WHAT THIS TASK INVOLVES:
Output the data below line for line, exactly, up to and including the line where "N vacancy (Vac_N)" appears.

DATA:

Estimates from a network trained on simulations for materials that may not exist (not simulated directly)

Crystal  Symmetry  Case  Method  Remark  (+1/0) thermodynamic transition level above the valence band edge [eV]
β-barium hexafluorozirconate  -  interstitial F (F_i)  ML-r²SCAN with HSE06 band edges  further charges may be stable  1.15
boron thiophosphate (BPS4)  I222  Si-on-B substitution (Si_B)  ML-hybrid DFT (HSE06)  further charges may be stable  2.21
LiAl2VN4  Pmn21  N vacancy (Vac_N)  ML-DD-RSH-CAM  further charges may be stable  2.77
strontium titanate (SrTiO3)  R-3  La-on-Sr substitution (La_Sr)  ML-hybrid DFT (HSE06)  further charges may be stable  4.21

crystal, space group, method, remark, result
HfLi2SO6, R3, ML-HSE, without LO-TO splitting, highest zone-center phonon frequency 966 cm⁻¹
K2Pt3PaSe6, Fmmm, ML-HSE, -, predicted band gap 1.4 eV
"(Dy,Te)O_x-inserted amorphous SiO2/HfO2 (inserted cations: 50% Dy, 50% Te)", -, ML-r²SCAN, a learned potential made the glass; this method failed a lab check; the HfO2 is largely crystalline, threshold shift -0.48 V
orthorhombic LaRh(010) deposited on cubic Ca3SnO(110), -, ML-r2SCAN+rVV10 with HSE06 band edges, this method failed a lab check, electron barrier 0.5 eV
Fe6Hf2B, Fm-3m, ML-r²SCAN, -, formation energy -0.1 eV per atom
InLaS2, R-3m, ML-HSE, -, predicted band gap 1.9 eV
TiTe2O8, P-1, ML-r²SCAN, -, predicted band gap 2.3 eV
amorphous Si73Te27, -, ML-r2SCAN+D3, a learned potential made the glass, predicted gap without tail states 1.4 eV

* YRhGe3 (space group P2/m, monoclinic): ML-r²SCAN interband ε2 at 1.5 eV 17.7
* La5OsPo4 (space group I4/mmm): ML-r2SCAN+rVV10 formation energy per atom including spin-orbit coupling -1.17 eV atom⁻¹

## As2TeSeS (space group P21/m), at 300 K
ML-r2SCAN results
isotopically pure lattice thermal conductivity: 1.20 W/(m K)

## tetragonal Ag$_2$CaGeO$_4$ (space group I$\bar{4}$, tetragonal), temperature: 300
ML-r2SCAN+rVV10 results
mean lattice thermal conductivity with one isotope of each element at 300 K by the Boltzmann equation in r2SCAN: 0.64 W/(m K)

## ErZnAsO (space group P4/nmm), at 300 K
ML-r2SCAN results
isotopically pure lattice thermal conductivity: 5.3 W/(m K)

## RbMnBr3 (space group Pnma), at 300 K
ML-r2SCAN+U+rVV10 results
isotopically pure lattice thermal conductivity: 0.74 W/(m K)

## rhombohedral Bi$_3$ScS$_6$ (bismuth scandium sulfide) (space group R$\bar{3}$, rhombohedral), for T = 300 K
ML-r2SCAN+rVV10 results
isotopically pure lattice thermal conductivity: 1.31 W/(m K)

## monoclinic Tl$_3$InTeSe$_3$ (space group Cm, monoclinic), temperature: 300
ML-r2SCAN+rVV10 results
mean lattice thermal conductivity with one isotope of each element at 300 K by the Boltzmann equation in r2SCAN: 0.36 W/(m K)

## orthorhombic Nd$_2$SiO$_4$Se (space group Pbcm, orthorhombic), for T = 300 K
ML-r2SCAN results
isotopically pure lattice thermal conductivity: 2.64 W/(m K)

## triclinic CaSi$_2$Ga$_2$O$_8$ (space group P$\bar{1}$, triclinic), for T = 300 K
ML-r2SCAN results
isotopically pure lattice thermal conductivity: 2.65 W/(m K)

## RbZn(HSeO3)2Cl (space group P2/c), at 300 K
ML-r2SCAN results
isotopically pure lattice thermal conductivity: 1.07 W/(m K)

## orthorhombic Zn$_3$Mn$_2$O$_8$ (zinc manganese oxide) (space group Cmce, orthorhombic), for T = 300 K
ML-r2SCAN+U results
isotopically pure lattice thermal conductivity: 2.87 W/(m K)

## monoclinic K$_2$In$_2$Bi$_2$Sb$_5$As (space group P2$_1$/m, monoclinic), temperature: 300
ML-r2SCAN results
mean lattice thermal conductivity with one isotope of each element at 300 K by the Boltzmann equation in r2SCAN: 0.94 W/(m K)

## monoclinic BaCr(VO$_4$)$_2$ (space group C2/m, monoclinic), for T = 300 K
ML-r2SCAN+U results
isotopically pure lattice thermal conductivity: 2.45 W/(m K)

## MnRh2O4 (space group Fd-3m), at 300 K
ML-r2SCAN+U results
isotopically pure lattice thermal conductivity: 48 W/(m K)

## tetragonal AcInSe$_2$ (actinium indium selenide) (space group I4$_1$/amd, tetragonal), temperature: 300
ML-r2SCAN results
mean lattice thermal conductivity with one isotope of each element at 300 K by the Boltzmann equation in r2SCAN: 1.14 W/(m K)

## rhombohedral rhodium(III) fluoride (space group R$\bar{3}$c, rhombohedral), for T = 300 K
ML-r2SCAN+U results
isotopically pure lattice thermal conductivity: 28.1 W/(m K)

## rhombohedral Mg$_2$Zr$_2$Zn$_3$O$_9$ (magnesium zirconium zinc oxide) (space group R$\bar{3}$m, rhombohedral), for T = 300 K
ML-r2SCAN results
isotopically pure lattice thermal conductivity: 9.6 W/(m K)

ANSWER TO THIS TASK:
Estimates from a network trained on simulations for materials that may not exist (not simulated directly)

Crystal  Symmetry  Case  Method  Remark  (+1/0) thermodynamic transition level above the valence band edge [eV]
β-barium hexafluorozirconate  -  interstitial F (F_i)  ML-r²SCAN with HSE06 band edges  further charges may be stable  1.15
boron thiophosphate (BPS4)  I222  Si-on-B substitution (Si_B)  ML-hybrid DFT (HSE06)  further charges may be stable  2.21
LiAl2VN4  Pmn21  N vacancy (Vac_N)  ML-DD-RSH-CAM  further charges may be stable  2.77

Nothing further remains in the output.